How to complete this task: If a line in the data below holds the word "strain", copy it.

=== Section Start ===

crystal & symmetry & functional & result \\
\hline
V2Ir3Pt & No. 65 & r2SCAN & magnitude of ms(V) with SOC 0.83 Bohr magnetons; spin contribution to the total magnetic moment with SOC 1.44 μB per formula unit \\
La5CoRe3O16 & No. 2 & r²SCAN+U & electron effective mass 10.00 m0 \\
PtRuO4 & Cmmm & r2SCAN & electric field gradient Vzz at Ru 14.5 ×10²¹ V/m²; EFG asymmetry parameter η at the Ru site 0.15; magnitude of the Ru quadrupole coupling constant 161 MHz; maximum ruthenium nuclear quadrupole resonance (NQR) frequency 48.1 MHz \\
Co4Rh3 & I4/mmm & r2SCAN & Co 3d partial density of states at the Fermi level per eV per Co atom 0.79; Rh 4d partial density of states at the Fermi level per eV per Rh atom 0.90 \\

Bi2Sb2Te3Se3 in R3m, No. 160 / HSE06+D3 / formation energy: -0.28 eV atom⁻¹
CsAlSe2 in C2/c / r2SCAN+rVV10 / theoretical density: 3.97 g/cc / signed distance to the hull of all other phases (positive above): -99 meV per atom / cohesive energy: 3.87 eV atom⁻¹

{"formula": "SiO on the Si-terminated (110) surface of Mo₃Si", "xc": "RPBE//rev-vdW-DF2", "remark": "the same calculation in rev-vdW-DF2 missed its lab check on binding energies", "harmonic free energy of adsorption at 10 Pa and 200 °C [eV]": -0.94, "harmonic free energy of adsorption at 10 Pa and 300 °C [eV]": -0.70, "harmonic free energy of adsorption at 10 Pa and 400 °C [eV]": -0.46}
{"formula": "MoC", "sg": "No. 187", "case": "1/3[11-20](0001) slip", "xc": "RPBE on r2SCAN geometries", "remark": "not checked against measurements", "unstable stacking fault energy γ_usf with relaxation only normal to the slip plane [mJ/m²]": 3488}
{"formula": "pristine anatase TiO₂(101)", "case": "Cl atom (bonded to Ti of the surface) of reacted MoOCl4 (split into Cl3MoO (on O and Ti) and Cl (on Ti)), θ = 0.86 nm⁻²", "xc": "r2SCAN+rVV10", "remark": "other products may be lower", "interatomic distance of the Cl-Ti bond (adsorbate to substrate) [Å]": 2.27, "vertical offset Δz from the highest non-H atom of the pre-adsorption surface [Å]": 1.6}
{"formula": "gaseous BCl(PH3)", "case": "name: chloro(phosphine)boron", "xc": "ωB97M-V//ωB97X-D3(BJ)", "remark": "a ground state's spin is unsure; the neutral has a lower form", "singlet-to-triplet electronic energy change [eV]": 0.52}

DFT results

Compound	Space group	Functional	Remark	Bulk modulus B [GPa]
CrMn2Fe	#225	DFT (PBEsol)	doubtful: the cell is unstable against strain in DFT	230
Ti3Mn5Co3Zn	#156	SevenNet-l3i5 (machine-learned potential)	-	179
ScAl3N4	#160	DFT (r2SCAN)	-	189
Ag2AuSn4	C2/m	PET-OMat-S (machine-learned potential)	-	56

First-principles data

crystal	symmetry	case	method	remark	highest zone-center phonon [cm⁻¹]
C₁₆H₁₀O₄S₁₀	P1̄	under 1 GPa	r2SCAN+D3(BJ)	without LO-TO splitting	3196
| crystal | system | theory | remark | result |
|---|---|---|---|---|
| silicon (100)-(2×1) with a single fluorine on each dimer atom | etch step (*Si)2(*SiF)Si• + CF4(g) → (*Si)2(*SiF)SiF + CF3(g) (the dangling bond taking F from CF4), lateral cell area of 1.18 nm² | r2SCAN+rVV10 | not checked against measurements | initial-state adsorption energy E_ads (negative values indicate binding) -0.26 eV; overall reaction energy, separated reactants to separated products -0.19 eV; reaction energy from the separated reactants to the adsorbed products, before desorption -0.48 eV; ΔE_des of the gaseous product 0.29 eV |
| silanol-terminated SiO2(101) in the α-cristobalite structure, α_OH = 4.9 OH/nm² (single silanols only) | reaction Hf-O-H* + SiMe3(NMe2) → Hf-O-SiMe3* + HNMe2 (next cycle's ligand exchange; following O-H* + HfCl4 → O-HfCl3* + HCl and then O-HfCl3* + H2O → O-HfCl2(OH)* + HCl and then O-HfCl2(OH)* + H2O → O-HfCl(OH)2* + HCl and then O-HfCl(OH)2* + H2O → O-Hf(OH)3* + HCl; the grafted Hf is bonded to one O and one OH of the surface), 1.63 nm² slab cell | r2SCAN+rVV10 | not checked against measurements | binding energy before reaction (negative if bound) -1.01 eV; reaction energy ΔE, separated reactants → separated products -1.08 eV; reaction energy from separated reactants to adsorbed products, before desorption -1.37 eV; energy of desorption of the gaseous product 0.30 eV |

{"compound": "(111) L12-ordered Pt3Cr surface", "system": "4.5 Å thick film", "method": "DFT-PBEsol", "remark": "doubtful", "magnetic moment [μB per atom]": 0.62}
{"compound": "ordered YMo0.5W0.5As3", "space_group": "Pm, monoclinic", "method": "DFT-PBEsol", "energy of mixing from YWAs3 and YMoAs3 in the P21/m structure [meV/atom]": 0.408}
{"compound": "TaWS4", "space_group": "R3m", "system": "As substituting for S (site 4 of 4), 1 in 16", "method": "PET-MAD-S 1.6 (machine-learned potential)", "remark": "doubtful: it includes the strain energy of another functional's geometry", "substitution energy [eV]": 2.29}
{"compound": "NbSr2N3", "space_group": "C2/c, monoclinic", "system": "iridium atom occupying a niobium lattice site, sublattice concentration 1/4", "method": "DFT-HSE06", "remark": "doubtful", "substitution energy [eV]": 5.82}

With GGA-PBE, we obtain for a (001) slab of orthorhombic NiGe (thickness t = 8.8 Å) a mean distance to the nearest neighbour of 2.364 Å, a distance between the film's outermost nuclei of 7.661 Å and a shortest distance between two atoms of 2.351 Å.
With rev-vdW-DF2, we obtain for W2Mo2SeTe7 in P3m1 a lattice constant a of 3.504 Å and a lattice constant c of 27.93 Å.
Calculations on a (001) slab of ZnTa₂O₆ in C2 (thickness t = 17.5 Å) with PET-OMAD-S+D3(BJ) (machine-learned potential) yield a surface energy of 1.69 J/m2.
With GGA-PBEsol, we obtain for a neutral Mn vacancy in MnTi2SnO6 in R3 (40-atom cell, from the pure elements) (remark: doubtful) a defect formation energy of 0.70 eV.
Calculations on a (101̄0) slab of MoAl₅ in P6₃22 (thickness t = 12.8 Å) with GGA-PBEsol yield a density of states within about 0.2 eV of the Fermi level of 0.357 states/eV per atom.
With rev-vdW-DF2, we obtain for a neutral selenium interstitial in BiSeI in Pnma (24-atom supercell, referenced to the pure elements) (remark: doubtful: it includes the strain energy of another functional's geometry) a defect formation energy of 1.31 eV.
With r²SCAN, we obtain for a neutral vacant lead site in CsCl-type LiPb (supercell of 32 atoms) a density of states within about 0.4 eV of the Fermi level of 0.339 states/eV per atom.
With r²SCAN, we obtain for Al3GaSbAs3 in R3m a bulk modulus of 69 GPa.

=== Section End ===

Output for this task:
CrMn2Fe	#225	DFT (PBEsol)	doubtful: the cell is unstable against strain in DFT	230
{"compound": "TaWS4", "space_group": "R3m", "system": "As substituting for S (site 4 of 4), 1 in 16", "method": "PET-MAD-S 1.6 (machine-learned potential)", "remark": "doubtful: it includes the strain energy of another functional's geometry", "substitution energy [eV]": 2.29}
With rev-vdW-DF2, we obtain for a neutral selenium interstitial in BiSeI in Pnma (24-atom supercell, referenced to the pure elements) (remark: doubtful: it includes the strain energy of another functional's geometry) a defect formation energy of 1.31 eV.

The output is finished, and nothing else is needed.